_About this task_
Among the lines below, a stretch begins at the one with "We ran PET-OMAD-S" and ends at the one with "Computed values". Repeat that stretch exactly, ends included.

_Listed entries_

=== Section Start ===

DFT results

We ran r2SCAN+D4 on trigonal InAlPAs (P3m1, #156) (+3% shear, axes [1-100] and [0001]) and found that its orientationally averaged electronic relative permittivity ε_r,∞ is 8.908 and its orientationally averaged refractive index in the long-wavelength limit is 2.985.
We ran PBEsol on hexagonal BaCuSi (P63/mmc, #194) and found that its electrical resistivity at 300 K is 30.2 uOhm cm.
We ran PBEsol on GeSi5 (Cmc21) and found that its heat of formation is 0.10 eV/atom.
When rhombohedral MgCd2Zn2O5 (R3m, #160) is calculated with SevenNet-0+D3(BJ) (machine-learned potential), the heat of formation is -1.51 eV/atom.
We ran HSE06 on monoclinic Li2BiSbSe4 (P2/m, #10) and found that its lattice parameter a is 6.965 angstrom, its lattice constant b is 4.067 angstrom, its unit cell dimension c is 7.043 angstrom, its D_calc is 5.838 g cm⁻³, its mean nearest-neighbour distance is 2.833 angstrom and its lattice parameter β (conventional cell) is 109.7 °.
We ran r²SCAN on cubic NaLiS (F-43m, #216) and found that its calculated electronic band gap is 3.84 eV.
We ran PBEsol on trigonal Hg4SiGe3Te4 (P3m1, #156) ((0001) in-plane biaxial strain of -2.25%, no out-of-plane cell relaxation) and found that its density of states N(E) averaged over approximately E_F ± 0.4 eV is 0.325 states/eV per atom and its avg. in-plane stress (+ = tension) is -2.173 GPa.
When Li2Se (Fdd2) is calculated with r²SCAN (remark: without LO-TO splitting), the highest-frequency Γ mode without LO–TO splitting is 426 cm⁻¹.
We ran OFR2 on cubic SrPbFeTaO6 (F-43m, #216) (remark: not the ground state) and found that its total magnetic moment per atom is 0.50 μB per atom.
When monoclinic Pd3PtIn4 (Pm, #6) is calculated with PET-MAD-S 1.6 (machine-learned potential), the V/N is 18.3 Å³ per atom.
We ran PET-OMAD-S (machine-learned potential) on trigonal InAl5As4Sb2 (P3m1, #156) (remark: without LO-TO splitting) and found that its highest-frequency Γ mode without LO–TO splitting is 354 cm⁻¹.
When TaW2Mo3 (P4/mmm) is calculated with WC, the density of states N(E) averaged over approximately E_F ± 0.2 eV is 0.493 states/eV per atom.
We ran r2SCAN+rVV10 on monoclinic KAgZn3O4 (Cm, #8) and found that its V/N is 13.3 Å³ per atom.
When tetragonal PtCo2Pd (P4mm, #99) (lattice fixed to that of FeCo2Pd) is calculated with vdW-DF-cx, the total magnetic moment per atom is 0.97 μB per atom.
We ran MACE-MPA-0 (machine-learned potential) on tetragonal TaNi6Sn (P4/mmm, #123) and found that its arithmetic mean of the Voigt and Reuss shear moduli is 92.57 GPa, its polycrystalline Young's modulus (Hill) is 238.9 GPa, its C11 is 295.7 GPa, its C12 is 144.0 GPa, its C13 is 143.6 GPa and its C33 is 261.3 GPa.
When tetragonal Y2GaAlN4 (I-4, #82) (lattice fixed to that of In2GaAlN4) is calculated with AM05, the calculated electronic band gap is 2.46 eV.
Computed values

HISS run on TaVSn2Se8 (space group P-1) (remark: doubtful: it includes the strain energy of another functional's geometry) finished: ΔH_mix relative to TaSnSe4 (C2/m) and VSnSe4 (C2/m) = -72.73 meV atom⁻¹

=== Section End ===
=== Section Start ===

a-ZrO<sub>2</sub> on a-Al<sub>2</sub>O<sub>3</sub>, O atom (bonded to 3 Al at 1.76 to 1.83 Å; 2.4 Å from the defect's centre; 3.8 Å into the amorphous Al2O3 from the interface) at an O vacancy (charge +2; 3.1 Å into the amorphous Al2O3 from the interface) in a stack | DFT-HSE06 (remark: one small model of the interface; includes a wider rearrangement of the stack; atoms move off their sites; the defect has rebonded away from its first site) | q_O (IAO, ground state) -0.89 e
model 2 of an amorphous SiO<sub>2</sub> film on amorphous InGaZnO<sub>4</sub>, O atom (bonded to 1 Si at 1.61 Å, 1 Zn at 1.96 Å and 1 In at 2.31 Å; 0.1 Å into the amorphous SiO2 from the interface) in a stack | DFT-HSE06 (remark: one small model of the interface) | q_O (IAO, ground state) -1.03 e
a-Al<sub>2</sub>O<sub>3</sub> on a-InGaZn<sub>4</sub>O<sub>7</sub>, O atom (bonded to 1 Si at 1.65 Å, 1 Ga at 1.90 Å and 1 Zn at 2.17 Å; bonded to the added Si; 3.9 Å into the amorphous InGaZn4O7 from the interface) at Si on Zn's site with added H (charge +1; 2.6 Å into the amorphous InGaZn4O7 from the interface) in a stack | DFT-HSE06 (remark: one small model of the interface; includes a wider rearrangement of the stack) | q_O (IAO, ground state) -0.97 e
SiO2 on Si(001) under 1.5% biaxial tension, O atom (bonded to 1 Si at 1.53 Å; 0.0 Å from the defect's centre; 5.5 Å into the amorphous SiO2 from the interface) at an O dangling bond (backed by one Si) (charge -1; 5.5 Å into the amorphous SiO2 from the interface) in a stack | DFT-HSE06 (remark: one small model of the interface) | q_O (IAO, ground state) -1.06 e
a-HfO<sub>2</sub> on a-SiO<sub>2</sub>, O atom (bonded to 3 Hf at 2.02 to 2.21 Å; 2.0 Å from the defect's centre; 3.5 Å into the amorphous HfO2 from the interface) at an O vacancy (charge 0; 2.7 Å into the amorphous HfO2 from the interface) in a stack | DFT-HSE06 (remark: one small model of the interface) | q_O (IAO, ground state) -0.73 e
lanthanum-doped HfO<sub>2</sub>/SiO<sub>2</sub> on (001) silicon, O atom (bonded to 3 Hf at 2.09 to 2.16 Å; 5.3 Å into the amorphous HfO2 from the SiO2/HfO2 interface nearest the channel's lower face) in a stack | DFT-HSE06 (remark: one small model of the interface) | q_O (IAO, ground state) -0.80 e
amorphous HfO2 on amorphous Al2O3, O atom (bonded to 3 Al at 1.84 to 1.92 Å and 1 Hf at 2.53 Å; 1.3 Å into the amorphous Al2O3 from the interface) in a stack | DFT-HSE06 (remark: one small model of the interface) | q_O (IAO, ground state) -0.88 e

=== Section End ===

_Answer to this problem_
We ran PET-OMAD-S (machine-learned potential) on trigonal InAl5As4Sb2 (P3m1, #156) (remark: without LO-TO splitting) and found that its highest-frequency Γ mode without LO–TO splitting is 354 cm⁻¹.
When TaW2Mo3 (P4/mmm) is calculated with WC, the density of states N(E) averaged over approximately E_F ± 0.2 eV is 0.493 states/eV per atom.
We ran r2SCAN+rVV10 on monoclinic KAgZn3O4 (Cm, #8) and found that its V/N is 13.3 Å³ per atom.
When tetragonal PtCo2Pd (P4mm, #99) (lattice fixed to that of FeCo2Pd) is calculated with vdW-DF-cx, the total magnetic moment per atom is 0.97 μB per atom.
We ran MACE-MPA-0 (machine-learned potential) on tetragonal TaNi6Sn (P4/mmm, #123) and found that its arithmetic mean of the Voigt and Reuss shear moduli is 92.57 GPa, its polycrystalline Young's modulus (Hill) is 238.9 GPa, its C11 is 295.7 GPa, its C12 is 144.0 GPa, its C13 is 143.6 GPa and its C33 is 261.3 GPa.
When tetragonal Y2GaAlN4 (I-4, #82) (lattice fixed to that of In2GaAlN4) is calculated with AM05, the calculated electronic band gap is 2.46 eV.
Computed values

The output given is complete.